» Task instructions
Below are lines of data, and only some are wanted. Please repeat exactly those from the line that has "With DFT (PBEsol), we obtain for substitutional Al" through the line that has "With DFT (PBEsol), we obtain for a".

Collected data entries
BEGIN
Calculated properties

With DFT (PBEsol), we obtain for C substituting for N (next to 4 Ga) in Ga5AlN3P3 (P3m1) (1 in 12) a substitution energy of 1.27 eV.
Calculations on substitutional P on the Si site (P<sub>Si</sub>) (site 4 of 6) in ordered Ge<sub>0.4</sub>Si<sub>0.6</sub> (Cm) (1 in 18) with DFT (r2SCAN) yield a substitution energy of 0.51 eV.
With MACE-MPA-0 (machine-learned potential), we obtain for substitutional Cl on the S site (Cl<sub>S</sub>) in ZrSiS (P4/nmm) (1 in 8) a substitution energy of 0.95 eV.
Calculations on substitutional Sn on the Hf site (Sn<sub>Hf</sub>) (next to 4 C and 2 N) in Hf<sub>4</sub>C<sub>3</sub>N (Pm-3m) (1 in 16) with DFT (PBEsol) (remark: doubtful) yield a substitution energy of 5.97 eV.
With DFT (PBEsol), we obtain for substitutional Al on the Co site (Al<sub>Co</sub>) (site 1 of 2) in MgCo<sub>3</sub>O<sub>4</sub> (P2/m) (1 in 12) a substitution energy of -4.42 eV.
With DFT (PBEsol), we obtain for a substitutional Sc impurity (Sc<sub>Li</sub>) in Li (P-3m1) (1 in 72) a substitution energy of 1.07 eV.
Calculations on substitutional Al on the Sn site (Al<sub>Sn</sub>) in Th<sub>2</sub>Sn<sub>3</sub>Bi<sub>3</sub> (R-3m) (1 in 12) with DFT (PBEsol) yield a substitution energy of 0.44 eV.
Calculations on substitutional I on the Se site (I<sub>Se</sub>) (site 2 of 3) in Hf<sub>2</sub>ZrSe<sub>6</sub> (P-3m1) (1 in 24) with DFT (PBE) (remark: doubtful: it includes the strain energy of another functional's geometry) yield a substitution energy of 0.28 eV.
Calculations on Na substituting for Ca in SrCaTi2O6 (I-42m) (1 in 4) with DFT (PBEsol) yield a substitution energy of 4.55 eV.
With DFT (PBEsol), we obtain for substitutional Ga on the Al site (Ga<sub>Al</sub>) in 2H-AlP (1 in 18) a substitution energy of 0.38 eV.
Calculations on substitutional Al on the Cd site (Al<sub>Cd</sub>) (next to 6 Se) in Cd<sub>3</sub>SSe<sub>2</sub> (P-3m1) (1 in 12) with DFT (PBE) yield a substitution energy of -0.59 eV.
Calculations on substitutional P on the S site (P<sub>S</sub>) in O3-type NaCrS<sub>2</sub> (1 in 14) with r2SCAN+rVV10 (remark: doubtful: it includes the strain energy of another functional's geometry) yield a substitution energy of 2.65 eV.
With DFT (PBEsol), we obtain for substitutional Si on the Sb site (Si<sub>Sb</sub>) (site 2 of 4) in Ga<sub>3</sub>Al<sub>3</sub>As<sub>2</sub>Sb<sub>4</sub> (P1) (1 in 8) a substitution energy of 0.81 eV.
Calculations on substitutional Au on the Sn site (Au<sub>Sn</sub>) in rocksalt SnSe (1 in 16) with DFT (PBE) (remark: doubtful) yield a substitution energy of 1.17 eV.
Calculations on Br substituting for S (site 2 of 3) in NbWS3Se (P3m1) (1 in 12) with PET-OMat-S (machine-learned potential) (remark: doubtful: it includes the strain energy of another functional's geometry) yield a substitution energy of 1.19 eV.
With DFT (PBE), we obtain for P substituting for O (next to 1 Al, 1 Cd and 2 In) in CdInAlO4 (Imma) (1 in 16) a substitution energy of 5.90 eV.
END
» Problem solution
With DFT (PBEsol), we obtain for substitutional Al on the Co site (Al<sub>Co</sub>) (site 1 of 2) in MgCo<sub>3</sub>O<sub>4</sub> (P2/m) (1 in 12) a substitution energy of -4.42 eV.
With DFT (PBEsol), we obtain for a substitutional Sc impurity (Sc<sub>Li</sub>) in Li (P-3m1) (1 in 72) a substitution energy of 1.07 eV.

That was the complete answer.